__Exercise objective__:
The lines from the first line of the entries through the line containing "Answer: estimated bandgap energy 0.00 eV" are to be repeated exactly, with both of those lines included.

(Records for the task begins)

* orthorhombic NiSeS (Pmn2₁): ML-DFT (r2SCAN) elastic constant (C44) 52 GPa
* orthorhombic Er₂S₃ (Pnma): ML-DFT (r2SCAN) elastic constant (C44) 50 GPa
* tetragonal BaBe₂InCu₂SiAu₁₀ (P4/nmm): ML-DFT (r2SCAN) elastic constant (C44) 28 GPa
* triclinic K₃Nd₂TmS₆O₂₄ (P1̄): ML-DFT (r2SCAN) elastic constant (C44) 26 GPa
* tetragonal SrOsNiGe₂ (I4̄m2): ML-DFT (r2SCAN) elastic constant (C44) 66 GPa
* Mg12Sc3B8O4 (Pmm2): ML-DFT (r2SCAN) elastic constant (C44) 74 GPa
* orthorhombic Hf₃Ni (Cmcm): ML-DFT (r2SCAN) elastic constant (C44) 43 GPa
* triclinic Y₂Cr₂BS₃ (P1): ML-r2SCAN+rVV10 elastic constant (C44) 60 GPa
* Ti2CaNiIr2Al2 (Pnnm): ML-DFT (r2SCAN) elastic constant (C44) 71 GPa
* Na3Sc4BiSb2CN2 (P4mm): ML-DFT (r2SCAN) elastic constant (C44) 24 GPa
* Y3IrPt2In2Sn (Amm2): ML-DFT (r2SCAN) elastic constant (C44) 46 GPa
* tetragonal YbS₂ (P4/nmm): ML-r2SCAN+rVV10 elastic constant (C44) 27 GPa
* Mg3NiP2 (P4/mmm): ML-DFT (r2SCAN) elastic constant (C44) 32 GPa
* monoclinic Ni₂SiS₃ (Cc): ML-DFT (r2SCAN) elastic constant (C44) 43 GPa
* tetragonal LiEuS₂ (P4/nmm): ML-r2SCAN+rVV10 elastic constant (C44) 23 GPa
* tetragonal SrPd₂InSi (P4/nmm): ML-DFT (r2SCAN) elastic constant (C44) 35 GPa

According to ML-r2SCAN+rVV10, orthorhombic cuprous fluoride (Pnma, orthorhombic) has an interband contribution to ε2 at 0.5 eV of 1.2.
At the ML-DFT-r2SCAN level, orthorhombic Ba6NiAu5 (Immm, orthorhombic) shows an interband contribution to ε2 at 0.5 eV of 13.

Neural-network predictions:

ML-DFT (r2SCAN) run on SrTiAu [P4/nmm] finished: imaginary part of the dielectric constant due to interband transitions at 1.5 eV = 17.8
ML-r²SCAN+rVV10 run on KMgCl3 [Pnma] finished: Debye temperature from the mean phonon frequency = 318 K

Task: estimate the ML-r2SCAN meta-GGA result for Au<sub>7</sub>Sc<sub>3</sub> (#187).
Answer: estimated bandgap energy 0.00 eV

Q: What does ML-RPBE give for a (2-1-11)-oriented CuRu<sub>2</sub>Sn surface (#143)?
A: The adsorption energy of atomic oxygen at the GGA-RPBE level is 0.16 eV.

Compound & Symmetry & Functional & Cohesive energy with SOC [eV per atom] \\
\hline
Ca$_{2}$YSn$_{2}$ & P4/mbm, #127 & ML-r²SCAN & 3.6 \\
Ba$_{3}$Bi(BSe$_{3}$)$_{3}$ & R$\bar{3}$, #148 & ML-r²SCAN & 4.1 \\
Hf3PdSe2 & P21/m & ML-r²SCAN & 5.5 \\
GdTiO$_{3}$ & P2$_{1}$/m, #11 & ML-r²SCAN & 6.9 \\
Y$_{5}$Rh$_{2}$Sn & I4/mcm, #140 & ML-r²SCAN & 5.0 \\
YPd3RuPt13 & Cm & ML-r²SCAN & 5.2 \\
KRbSeO$_{3}$ & P$\bar{3}$m1, #164 & ML-r²SCAN & 3.7 \\
ordered BeZrAs$_{1.5}$P$_{0.5}$ & C2, #5 & ML-r²SCAN & 4.7 \\
YLiSe2 & Pm & ML-r²SCAN & 4.5 \\
GaNbWO$_{6}$ & Pbcn, #60 & ML-r²SCAN & 6.1 \\
Zr$_{32}$BC$_{24}$N$_{7}$ & P4/mmm, #123 & ML-r²SCAN & 7.5 \\
NaTh$_{2}$S$_{3}$ & P$\bar{3}$m1, #164 & ML-r²SCAN & 5.5 \\
DyZr$_{2}$In$_{4}$Ge$_{2}$ & P6$_{3}$/mmc, #194 & ML-r²SCAN & 4.0 \\
TmHf2Ru3 & P4/mmm & ML-r²SCAN & 6.5 \\
ordered GaVSn$_{0.5}$Si$_{0.5}$ & P3, #143 & ML-r²SCAN & 4.0 \\
CsMgBiF$_{6}$ & P$\bar{3}$1c, #163 & ML-r²SCAN+rVV10 & 4.1 \\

# Surrogate-model predictions for materials that may not exist (not simulated directly)

- Ag₃CrF₆ in P2₁/c, No. 14: ML-r2SCAN+U (remark: without LO-TO splitting) maximum zone-center phonon frequency (no LO-TO splitting) 530 cm⁻¹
ML estimates for real and hypothetical materials (not simulated directly).

When the CdBaPF(10-10) surface (P6₃mc, #186) (from the bulk band edges) is calculated with ML-HSE06 hybrid DFT, the E_vac − E_VBM is 3.83 eV.

When a Sr antisite on the Zn site (Sr_Zn) in Zn₃Ca₂SrAsP₂F₃ (P-1, #2) (in the growth that favours it most) is calculated with ML-r2SCAN with HSE06 band edges (remark: further charges may be stable), the energy of defect formation with the Fermi level at the gap centre is 2.21 eV.

We ran ML-DD-RSH-CAM on Zr on As's site in Sr3(AsO4)2 (R-3m) (remark: further charges may be stable) and found that its trap level E_t − E_v (0/1-) is 3.16 eV.

When Mg at the Ga position (Mg_Ga) in ordered In₀.₇₅Ga₀.₂₅As (P-43m, #215) is calculated with ML-r2SCAN+rVV10 with HSE06 band edges (remark: further charges may be stable), the trap level E_t − E_v (1+/0) is 0.01 eV.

{"compound": "orthorhombic LaV3O6", "space_group": "Cmcm", "method": "ML-r2SCAN+U", "hole effective mass [m_0]": 5.7}
{"compound": "HfCo6Ge6", "space_group": "P6/mmm", "method": "ML-r2SCAN", "estimated electronic band gap [eV]": 0.00}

ML estimates.

Cu8Si3CS12 [P1, no. 1] by ML-B3LYP => net magnetic moment μ 0.000 μB/atom
In2NP [P-4m2, no. 115] by ML-r2SCAN and r2SCAN+rVV10 => electronic polarizability volume 14.3 Å³ per formula unit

A fitted model's guesses

| compound | symmetry | functional | remark | highest phonon wavenumber at q = 0 (without LO–TO splitting) [cm^-1] |
|---|---|---|---|---|
| monoclinic La₃PdZn | C2/m | ML-r2SCAN | without LO-TO splitting | 142 |
| tetragonal K₄Br₃ClO₁₂ | I4̄2m | ML-r2SCAN | without LO-TO splitting | 923 |
| orthorhombic Sr₂LaAlS₅ | Cmc2₁ | ML-r2SCAN+rVV10 | without LO-TO splitting | 499 |
| Rb2MnCl6 | Fm-3m | ML-r2SCAN+U | without LO-TO splitting | 339 |
| PbBrF3 | P-6m2 | ML-PBE0 | without LO-TO splitting | 436 |
| orthorhombic Na₂CdSiS₄ | P2₁2₁2₁ | ML-r2SCAN+rVV10 | without LO-TO splitting | 550 |
| orthorhombic PbTa₃O₆ | Immm | ML-r2SCAN | without LO-TO splitting | 736 |
| Ba8Sn3GeS12F8 | P42/mcm | ML-r2SCAN | without LO-TO splitting | 456 |
| monoclinic RaIn₂PdO₆ | P2₁/c | ML-r2SCAN | without LO-TO splitting | 638 |
| Ge2O3(TeO3) | P21 | ML-r2SCAN | without LO-TO splitting | 882 |
| hexagonal Ca₃InN₃ | P6₃/m | ML-r2SCAN | without LO-TO splitting | 576 |
| tetragonal ScAg₂Si₂ | I4/mmm | ML-r2SCAN | without LO-TO splitting | 500 |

Predictions of a model fitted to DFT:

Q: What does ML-HSE06 with spin–orbit coupling give for the junction between InAs₁₋ₓPₓ (x = 0.25) and AlₓGa₁₋ₓSb (x = 0.1875), (001) orientation, at the in-plane lattice constant of In₀.₁₂₅Ga₀.₈₇₅Sb (remark: this method failed a lab check)?
A: The electron barrier from the first layer into the second is 0.87 eV.

Task: estimate the ML-HSE06 with spin–orbit coupling result for the junction between Cd₀.₈₁₂₅Mg₀.₁₈₇₅S₀.₃₇₅Se₀.₆₂₅ and Hg₀.₅Cd₀.₅Se₀.₆₂₅Te₀.₃₇₅, (110) orientation, at the in-plane lattice constant of ZnTe (remark: this method failed a lab check).
Answer: electron barrier from the first layer into the second -0.50 eV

According to ML-r²SCAN, monoclinic ordered Ni₃As₁.₅Sb₀.₅ in C2, no. 5 has a modulus of rigidity (G) of 54 GPa.
At the ML-r²SCAN level, triclinic ordered Sn₀.₈₇₅Si₀.₁₂₅O₅S in P-1, no. 2 shows a modulus of rigidity (G) of 30.8 GPa.
According to ML-r²SCAN, tetragonal Cr-Mn-Co-Zn compound CrMnCo₄Zn₂ in P4/mmm, no. 123 has a modulus of rigidity (G) of 85 GPa.
At the ML-r²SCAN level, trigonal RbTa₈N₄Se₈ in P3m1, no. 156 shows a modulus of rigidity (G) of 25.5 GPa.
At the ML-r²SCAN level, orthorhombic Ni-Ir-Pt compound NiIrPt₂ in Cmmm, no. 65 shows a modulus of rigidity (G) of 125 GPa.
According to ML-r2SCAN+rVV10, C11H13N5 in P-1 has a modulus of rigidity (G) of 5.2 GPa.
According to ML-r²SCAN, triclinic tin tungsten oxide (Sn₂W₃O₈) in P1, no. 1 has a modulus of rigidity (G) of 36.1 GPa.
At the ML-r²SCAN level, monoclinic cesium potassium zinc sulfide (CsK₃ZnS₃) in Cc, no. 9 shows a modulus of rigidity (G) of 9.1 GPa.
At the ML-r²SCAN level, monoclinic KSiAsTe in P2₁/c, no. 14 shows a modulus of rigidity (G) of 8.9 GPa.
According to ML-r²SCAN, hexagonal La₃RhIrPdSi₃ in P-6, no. 174 has a modulus of rigidity (G) of 38.8 GPa.
At the ML-r2SCAN+U level, tetragonal titanium tin oxide (Ti₃Sn₂O₁₀) in P4₁2₁2, no. 92 shows a modulus of rigidity (G) of 90 GPa.
At the ML-r²SCAN level, monoclinic ordered In₀.₃₇₅Ga₀.₆₂₅Sb₀.₆₂₅As₀.₃₇₅ in C2/m, no. 12 shows a modulus of rigidity (G) of 30.6 GPa.
According to ML-PBEsol, orthorhombic tantalum gold nitride (Ta₃AuN) in Cmcm, no. 63 has a modulus of rigidity (G) of 92 GPa.
At the ML-r²SCAN level, ScPd3Zn2 in P4/mmm shows a modulus of rigidity (G) of 42.9 GPa.
According to ML-r²SCAN, YSeF in P4/nmm has a modulus of rigidity (G) of 53 GPa.
According to ML-r²SCAN, monoclinic cobalt gold telluride (CoAu₂Te₅) in C2, no. 5 has a modulus of rigidity (G) of 16.7 GPa.
At the ML-r²SCAN level, rhombohedral Ac₂La₂NdYH₁₈ in R-3, no. 148 shows a modulus of rigidity (G) of 36.8 GPa.
At the ML-r²SCAN level, rhombohedral Ti₁₁SiAg₂Te₂S₃ in R-3m, no. 166 shows a modulus of rigidity (G) of 57 GPa.
At the ML-r²SCAN level, Ni21Bi2B3Pd3 in Imm2 shows a modulus of rigidity (G) of 65 GPa.
At the ML-r²SCAN level, rhombohedral Mg₂Cu₄AgIrRh₄ in R-3m, no. 166 shows a modulus of rigidity (G) of 64 GPa.
At the ML-r²SCAN level, BaPd2O6 in P-31m shows a modulus of rigidity (G) of 31.9 GPa.
According to ML-r²SCAN, orthorhombic scandium zinc oxide (Sc₃ZnO) in Cmcm, no. 63 has a modulus of rigidity (G) of 68 GPa.
According to ML-r²SCAN, tetragonal zirconium rhodium zinc silicide (ZrRh₄Zn₂Si) in P4/mmm, no. 123 has a modulus of rigidity (G) of 76 GPa.
At the ML-r²SCAN level, triclinic La₈Y₇IO₃₂ in P1, no. 1 shows a modulus of rigidity (G) of 53 GPa.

(Records for the task ends)

__Reply to the task__:
* orthorhombic NiSeS (Pmn2₁): ML-DFT (r2SCAN) elastic constant (C44) 52 GPa
* orthorhombic Er₂S₃ (Pnma): ML-DFT (r2SCAN) elastic constant (C44) 50 GPa
* tetragonal BaBe₂InCu₂SiAu₁₀ (P4/nmm): ML-DFT (r2SCAN) elastic constant (C44) 28 GPa
* triclinic K₃Nd₂TmS₆O₂₄ (P1̄): ML-DFT (r2SCAN) elastic constant (C44) 26 GPa
* tetragonal SrOsNiGe₂ (I4̄m2): ML-DFT (r2SCAN) elastic constant (C44) 66 GPa
* Mg12Sc3B8O4 (Pmm2): ML-DFT (r2SCAN) elastic constant (C44) 74 GPa
* orthorhombic Hf₃Ni (Cmcm): ML-DFT (r2SCAN) elastic constant (C44) 43 GPa
* triclinic Y₂Cr₂BS₃ (P1): ML-r2SCAN+rVV10 elastic constant (C44) 60 GPa
* Ti2CaNiIr2Al2 (Pnnm): ML-DFT (r2SCAN) elastic constant (C44) 71 GPa
* Na3Sc4BiSb2CN2 (P4mm): ML-DFT (r2SCAN) elastic constant (C44) 24 GPa
* Y3IrPt2In2Sn (Amm2): ML-DFT (r2SCAN) elastic constant (C44) 46 GPa
* tetragonal YbS₂ (P4/nmm): ML-r2SCAN+rVV10 elastic constant (C44) 27 GPa
* Mg3NiP2 (P4/mmm): ML-DFT (r2SCAN) elastic constant (C44) 32 GPa
* monoclinic Ni₂SiS₃ (Cc): ML-DFT (r2SCAN) elastic constant (C44) 43 GPa
* tetragonal LiEuS₂ (P4/nmm): ML-r2SCAN+rVV10 elastic constant (C44) 23 GPa
* tetragonal SrPd₂InSi (P4/nmm): ML-DFT (r2SCAN) elastic constant (C44) 35 GPa

According to ML-r2SCAN+rVV10, orthorhombic cuprous fluoride (Pnma, orthorhombic) has an interband contribution to ε2 at 0.5 eV of 1.2.
At the ML-DFT-r2SCAN level, orthorhombic Ba6NiAu5 (Immm, orthorhombic) shows an interband contribution to ε2 at 0.5 eV of 13.

Neural-network predictions:

ML-DFT (r2SCAN) run on SrTiAu [P4/nmm] finished: imaginary part of the dielectric constant due to interband transitions at 1.5 eV = 17.8
ML-r²SCAN+rVV10 run on KMgCl3 [Pnma] finished: Debye temperature from the mean phonon frequency = 318 K

Task: estimate the ML-r2SCAN meta-GGA result for Au<sub>7</sub>Sc<sub>3</sub> (#187).
Answer: estimated bandgap energy 0.00 eV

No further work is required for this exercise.